• Exercise directions
Every line of the entries below from the one containing "Ni3Ba on a ZrO2" to the one containing "Sr3Zr2Nb2O12 (R-3m) |", both ends included, must be written out exactly. No other line belongs in the answer.

(Data for review Opens)

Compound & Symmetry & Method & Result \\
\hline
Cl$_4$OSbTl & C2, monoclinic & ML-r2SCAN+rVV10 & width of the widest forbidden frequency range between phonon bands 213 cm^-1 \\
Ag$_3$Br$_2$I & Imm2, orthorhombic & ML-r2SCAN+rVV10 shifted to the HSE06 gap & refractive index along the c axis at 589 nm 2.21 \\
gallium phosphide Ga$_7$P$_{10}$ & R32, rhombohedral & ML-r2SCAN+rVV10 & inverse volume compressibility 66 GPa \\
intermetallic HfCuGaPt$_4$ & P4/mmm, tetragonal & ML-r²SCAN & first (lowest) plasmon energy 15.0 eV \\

(Data for review Closes)
(Data for review Opens)

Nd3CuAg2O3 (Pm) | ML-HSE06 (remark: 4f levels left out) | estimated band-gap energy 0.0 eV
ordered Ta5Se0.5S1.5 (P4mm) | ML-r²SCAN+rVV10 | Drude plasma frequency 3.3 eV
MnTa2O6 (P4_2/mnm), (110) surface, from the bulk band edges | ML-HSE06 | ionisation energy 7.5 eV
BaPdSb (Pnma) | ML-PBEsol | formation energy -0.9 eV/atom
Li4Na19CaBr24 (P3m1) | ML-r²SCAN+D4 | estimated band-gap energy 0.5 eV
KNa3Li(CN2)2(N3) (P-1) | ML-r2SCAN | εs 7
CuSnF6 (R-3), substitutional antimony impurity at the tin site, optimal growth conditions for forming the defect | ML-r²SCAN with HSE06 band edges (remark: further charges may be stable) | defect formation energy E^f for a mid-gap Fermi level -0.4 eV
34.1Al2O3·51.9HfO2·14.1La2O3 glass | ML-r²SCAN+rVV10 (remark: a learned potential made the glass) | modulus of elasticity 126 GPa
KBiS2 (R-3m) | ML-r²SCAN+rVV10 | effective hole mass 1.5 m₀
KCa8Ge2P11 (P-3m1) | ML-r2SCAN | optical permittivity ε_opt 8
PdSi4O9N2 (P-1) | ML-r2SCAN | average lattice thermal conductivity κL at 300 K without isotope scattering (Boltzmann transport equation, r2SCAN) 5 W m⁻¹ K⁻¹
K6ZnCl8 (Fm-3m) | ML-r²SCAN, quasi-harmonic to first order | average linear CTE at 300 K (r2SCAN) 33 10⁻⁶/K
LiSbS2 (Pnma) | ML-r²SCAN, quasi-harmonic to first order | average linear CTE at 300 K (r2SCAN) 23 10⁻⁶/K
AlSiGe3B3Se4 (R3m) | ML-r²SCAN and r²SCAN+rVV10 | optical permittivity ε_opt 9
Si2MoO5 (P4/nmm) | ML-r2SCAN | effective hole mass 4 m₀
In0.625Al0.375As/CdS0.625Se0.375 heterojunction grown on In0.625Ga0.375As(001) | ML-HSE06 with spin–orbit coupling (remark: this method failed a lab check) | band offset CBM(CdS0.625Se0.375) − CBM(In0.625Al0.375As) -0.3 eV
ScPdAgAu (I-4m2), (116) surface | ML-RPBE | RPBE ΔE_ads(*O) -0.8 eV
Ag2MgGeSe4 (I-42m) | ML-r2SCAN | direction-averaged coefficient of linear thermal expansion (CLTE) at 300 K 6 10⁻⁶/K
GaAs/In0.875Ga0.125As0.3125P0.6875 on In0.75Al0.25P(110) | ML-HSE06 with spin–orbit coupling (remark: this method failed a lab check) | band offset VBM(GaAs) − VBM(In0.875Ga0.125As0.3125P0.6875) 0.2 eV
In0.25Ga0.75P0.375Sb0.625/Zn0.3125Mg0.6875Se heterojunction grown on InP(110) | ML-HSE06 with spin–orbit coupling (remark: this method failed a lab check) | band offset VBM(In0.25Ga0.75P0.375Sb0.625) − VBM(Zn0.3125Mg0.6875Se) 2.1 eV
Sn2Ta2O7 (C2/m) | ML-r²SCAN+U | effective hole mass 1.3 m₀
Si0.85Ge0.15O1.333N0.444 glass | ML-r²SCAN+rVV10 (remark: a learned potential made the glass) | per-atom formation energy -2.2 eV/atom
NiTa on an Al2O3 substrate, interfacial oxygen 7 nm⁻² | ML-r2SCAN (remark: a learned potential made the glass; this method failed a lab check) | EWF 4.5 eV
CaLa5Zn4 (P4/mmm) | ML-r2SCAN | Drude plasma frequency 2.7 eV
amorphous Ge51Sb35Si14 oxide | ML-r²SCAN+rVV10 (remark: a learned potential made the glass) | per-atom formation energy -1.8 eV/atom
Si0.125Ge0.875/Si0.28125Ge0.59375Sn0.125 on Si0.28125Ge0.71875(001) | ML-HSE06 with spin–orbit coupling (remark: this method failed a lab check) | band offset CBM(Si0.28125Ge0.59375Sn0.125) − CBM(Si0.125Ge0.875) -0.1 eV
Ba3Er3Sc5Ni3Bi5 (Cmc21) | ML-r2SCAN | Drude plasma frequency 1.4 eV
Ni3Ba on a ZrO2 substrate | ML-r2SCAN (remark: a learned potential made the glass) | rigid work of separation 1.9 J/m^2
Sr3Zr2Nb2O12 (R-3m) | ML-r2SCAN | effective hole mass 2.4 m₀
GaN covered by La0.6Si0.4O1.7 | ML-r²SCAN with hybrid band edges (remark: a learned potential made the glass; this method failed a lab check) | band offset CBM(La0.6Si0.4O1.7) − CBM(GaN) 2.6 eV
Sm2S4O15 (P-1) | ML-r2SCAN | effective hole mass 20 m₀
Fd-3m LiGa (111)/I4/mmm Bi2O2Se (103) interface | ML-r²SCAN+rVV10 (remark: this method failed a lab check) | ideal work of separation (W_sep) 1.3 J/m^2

(Data for review Closes)

• Response to the exercise
Ni3Ba on a ZrO2 substrate | ML-r2SCAN (remark: a learned potential made the glass) | rigid work of separation 1.9 J/m^2
Sr3Zr2Nb2O12 (R-3m) | ML-r2SCAN | effective hole mass 2.4 m₀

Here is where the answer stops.